■ TASK REQUIREMENTS
An exact copy of the listing is required.

■ RECORDS FOR PROCESSING
| formula | symmetry | case | theory | electron affinity [eV] | experiment |
|---|---|---|---|---|---|
| hexagonal cadmium selenide (10-10) | - | 7.6 Å film | PBE | 4.38 | CdSe (wurtzite, P63mc): electron affinity = 4.95 eV (300 K) |
| indium(I) iodide (InI) | - | (001) surface slab, about 12 Å thick, with Au for the outermost In | RPBE+D3 | 3.96 | - |
| CaCdCl₄ | C2/m | freestanding sheet, 2 layers | r²SCAN+D3(BJ) | 3.81 | - |
| sodium yttrium sulfide (NaYS₂) | R-3m | (11-20) surface plane, 3.9 Å film | r2SCAN | 2.26 | - |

Computed values

We ran DFT (PBE) on HfN2Nb (No. 187) and found that its E_form is -1.3 eV per atom.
{"formula": "LaPdGa6", "sg": "P4/mmm", "xc": "r2SCAN", "real dielectric function ε1(633 nm)": 1.4, "imaginary part of the relative permittivity at 633 nm": 23}
{"formula": "Mg3RhCu2", "sg": "P-3m1", "xc": "r2SCAN", "real dielectric function ε1(633 nm)": -5.9, "imaginary part of the relative permittivity at 633 nm": 13}
{"formula": "Ti3Ru2Pd", "sg": "P4/mmm", "xc": "r2SCAN", "real dielectric function ε1(633 nm)": 11, "imaginary part of the relative permittivity at 633 nm": 23}
{"formula": "LaZn5", "sg": "Cmmm", "xc": "r2SCAN", "real dielectric function ε1(633 nm)": -17, "imaginary part of the relative permittivity at 633 nm": 27}
{"formula": "Ni5Pt4Au", "sg": "P4/mmm", "xc": "r2SCAN", "real dielectric function ε1(633 nm)": -15, "imaginary part of the relative permittivity at 633 nm": 20}
{"formula": "Pt6Cu5Si", "sg": "Immm", "xc": "r2SCAN", "real dielectric function ε1(633 nm)": -4.1, "imaginary part of the relative permittivity at 633 nm": 21}
{"formula": "V2CoNi", "sg": "P4/mmm", "xc": "r2SCAN", "real dielectric function ε1(633 nm)": -0.30, "imaginary part of the relative permittivity at 633 nm": 31}
{"formula": "La5Pd2Pt5", "sg": "C2/m", "xc": "r2SCAN", "real dielectric function ε1(633 nm)": 4.4, "imaginary part of the relative permittivity at 633 nm": 15}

■ TASK ANSWER
| formula | symmetry | case | theory | electron affinity [eV] | experiment |
|---|---|---|---|---|---|
| hexagonal cadmium selenide (10-10) | - | 7.6 Å film | PBE | 4.38 | CdSe (wurtzite, P63mc): electron affinity = 4.95 eV (300 K) |
| indium(I) iodide (InI) | - | (001) surface slab, about 12 Å thick, with Au for the outermost In | RPBE+D3 | 3.96 | - |
| CaCdCl₄ | C2/m | freestanding sheet, 2 layers | r²SCAN+D3(BJ) | 3.81 | - |
| sodium yttrium sulfide (NaYS₂) | R-3m | (11-20) surface plane, 3.9 Å film | r2SCAN | 2.26 | - |

Computed values

We ran DFT (PBE) on HfN2Nb (No. 187) and found that its E_form is -1.3 eV per atom.
{"formula": "LaPdGa6", "sg": "P4/mmm", "xc": "r2SCAN", "real dielectric function ε1(633 nm)": 1.4, "imaginary part of the relative permittivity at 633 nm": 23}
{"formula": "Mg3RhCu2", "sg": "P-3m1", "xc": "r2SCAN", "real dielectric function ε1(633 nm)": -5.9, "imaginary part of the relative permittivity at 633 nm": 13}
{"formula": "Ti3Ru2Pd", "sg": "P4/mmm", "xc": "r2SCAN", "real dielectric function ε1(633 nm)": 11, "imaginary part of the relative permittivity at 633 nm": 23}
{"formula": "LaZn5", "sg": "Cmmm", "xc": "r2SCAN", "real dielectric function ε1(633 nm)": -17, "imaginary part of the relative permittivity at 633 nm": 27}
{"formula": "Ni5Pt4Au", "sg": "P4/mmm", "xc": "r2SCAN", "real dielectric function ε1(633 nm)": -15, "imaginary part of the relative permittivity at 633 nm": 20}
{"formula": "Pt6Cu5Si", "sg": "Immm", "xc": "r2SCAN", "real dielectric function ε1(633 nm)": -4.1, "imaginary part of the relative permittivity at 633 nm": 21}
{"formula": "V2CoNi", "sg": "P4/mmm", "xc": "r2SCAN", "real dielectric function ε1(633 nm)": -0.30, "imaginary part of the relative permittivity at 633 nm": 31}
{"formula": "La5Pd2Pt5", "sg": "C2/m", "xc": "r2SCAN", "real dielectric function ε1(633 nm)": 4.4, "imaginary part of the relative permittivity at 633 nm": 15}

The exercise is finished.